Locate the line that contains "With PBE, we obtain for ordered" in the entries below, then repeat it and every following line through the line that contains "Calculations on In3P2As", exactly, and no others.
==*==
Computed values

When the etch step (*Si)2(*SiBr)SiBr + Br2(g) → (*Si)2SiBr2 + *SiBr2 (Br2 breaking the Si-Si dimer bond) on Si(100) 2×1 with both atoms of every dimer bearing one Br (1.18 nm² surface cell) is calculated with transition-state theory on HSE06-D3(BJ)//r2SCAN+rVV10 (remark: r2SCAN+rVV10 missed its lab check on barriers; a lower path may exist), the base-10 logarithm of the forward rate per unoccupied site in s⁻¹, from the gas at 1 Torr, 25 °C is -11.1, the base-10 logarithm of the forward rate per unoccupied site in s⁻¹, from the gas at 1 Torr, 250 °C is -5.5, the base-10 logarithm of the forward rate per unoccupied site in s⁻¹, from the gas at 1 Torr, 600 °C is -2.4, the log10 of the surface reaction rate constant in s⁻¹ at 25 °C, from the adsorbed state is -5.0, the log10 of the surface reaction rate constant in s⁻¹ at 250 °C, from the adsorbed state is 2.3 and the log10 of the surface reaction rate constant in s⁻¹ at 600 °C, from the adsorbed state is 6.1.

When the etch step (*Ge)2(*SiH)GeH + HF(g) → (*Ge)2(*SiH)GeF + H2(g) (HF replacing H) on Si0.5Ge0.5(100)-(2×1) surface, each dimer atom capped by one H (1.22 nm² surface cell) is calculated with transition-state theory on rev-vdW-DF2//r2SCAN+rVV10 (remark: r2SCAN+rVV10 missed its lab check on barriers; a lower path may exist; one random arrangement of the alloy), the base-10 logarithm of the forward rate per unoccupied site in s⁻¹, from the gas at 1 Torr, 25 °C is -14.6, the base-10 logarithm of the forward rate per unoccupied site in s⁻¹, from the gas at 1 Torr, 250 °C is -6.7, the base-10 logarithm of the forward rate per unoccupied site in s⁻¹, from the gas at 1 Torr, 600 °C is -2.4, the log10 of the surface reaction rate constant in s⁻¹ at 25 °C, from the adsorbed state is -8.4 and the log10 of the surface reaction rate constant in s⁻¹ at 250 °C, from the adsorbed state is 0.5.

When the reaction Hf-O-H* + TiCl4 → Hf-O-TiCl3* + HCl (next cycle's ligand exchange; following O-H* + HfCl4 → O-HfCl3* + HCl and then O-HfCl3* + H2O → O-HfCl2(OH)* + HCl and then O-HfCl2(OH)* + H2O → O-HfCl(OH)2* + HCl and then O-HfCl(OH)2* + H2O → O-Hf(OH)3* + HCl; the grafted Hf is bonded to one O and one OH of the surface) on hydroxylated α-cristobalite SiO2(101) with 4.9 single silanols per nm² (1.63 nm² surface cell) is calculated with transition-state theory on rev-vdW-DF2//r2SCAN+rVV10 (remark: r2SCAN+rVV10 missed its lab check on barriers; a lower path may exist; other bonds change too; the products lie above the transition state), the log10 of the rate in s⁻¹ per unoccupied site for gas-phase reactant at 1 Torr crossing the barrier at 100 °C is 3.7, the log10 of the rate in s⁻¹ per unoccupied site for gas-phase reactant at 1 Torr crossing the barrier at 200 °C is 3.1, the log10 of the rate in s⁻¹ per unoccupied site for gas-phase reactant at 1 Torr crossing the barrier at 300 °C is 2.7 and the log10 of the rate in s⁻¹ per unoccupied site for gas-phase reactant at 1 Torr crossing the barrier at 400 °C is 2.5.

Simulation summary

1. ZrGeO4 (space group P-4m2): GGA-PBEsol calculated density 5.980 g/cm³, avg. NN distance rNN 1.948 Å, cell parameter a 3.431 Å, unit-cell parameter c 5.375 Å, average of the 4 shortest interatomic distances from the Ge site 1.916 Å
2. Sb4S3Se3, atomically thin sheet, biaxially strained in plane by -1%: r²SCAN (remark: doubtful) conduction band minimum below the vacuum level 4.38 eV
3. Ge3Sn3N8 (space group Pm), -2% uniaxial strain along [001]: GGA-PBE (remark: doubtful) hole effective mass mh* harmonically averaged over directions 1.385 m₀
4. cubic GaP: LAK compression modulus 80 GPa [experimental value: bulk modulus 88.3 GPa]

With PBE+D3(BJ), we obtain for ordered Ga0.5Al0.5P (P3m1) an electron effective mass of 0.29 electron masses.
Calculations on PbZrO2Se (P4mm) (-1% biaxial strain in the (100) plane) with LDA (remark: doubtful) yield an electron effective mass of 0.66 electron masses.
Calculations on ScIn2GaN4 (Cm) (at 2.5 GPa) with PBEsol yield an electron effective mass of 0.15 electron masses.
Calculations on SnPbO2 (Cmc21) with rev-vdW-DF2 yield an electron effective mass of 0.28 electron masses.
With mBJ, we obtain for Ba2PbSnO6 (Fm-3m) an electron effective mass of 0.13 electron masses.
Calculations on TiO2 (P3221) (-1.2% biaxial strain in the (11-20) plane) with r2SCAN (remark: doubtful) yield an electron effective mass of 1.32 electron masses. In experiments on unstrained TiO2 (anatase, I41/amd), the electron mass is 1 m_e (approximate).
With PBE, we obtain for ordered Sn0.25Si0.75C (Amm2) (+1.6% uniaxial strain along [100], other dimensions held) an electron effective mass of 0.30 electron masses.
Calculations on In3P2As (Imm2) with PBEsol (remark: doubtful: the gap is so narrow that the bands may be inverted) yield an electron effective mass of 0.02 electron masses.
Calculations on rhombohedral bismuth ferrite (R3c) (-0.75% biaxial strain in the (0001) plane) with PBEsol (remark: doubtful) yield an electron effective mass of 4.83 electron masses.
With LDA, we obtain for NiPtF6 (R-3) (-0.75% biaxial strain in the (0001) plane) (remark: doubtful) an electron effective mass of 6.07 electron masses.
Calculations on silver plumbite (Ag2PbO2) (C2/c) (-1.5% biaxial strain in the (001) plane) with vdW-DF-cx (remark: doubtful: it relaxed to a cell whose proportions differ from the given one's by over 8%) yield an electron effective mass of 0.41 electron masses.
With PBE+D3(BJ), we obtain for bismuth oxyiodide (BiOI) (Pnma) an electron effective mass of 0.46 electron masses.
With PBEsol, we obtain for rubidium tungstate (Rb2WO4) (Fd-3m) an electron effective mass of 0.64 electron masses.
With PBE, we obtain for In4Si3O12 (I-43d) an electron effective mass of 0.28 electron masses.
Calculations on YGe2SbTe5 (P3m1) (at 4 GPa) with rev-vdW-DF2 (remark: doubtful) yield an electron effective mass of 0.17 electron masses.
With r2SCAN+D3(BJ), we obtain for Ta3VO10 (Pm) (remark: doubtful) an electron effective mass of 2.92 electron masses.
==*==
Response to this exercise ->
With PBE, we obtain for ordered Sn0.25Si0.75C (Amm2) (+1.6% uniaxial strain along [100], other dimensions held) an electron effective mass of 0.30 electron masses.
Calculations on In3P2As (Imm2) with PBEsol (remark: doubtful: the gap is so narrow that the bands may be inverted) yield an electron effective mass of 0.02 electron masses.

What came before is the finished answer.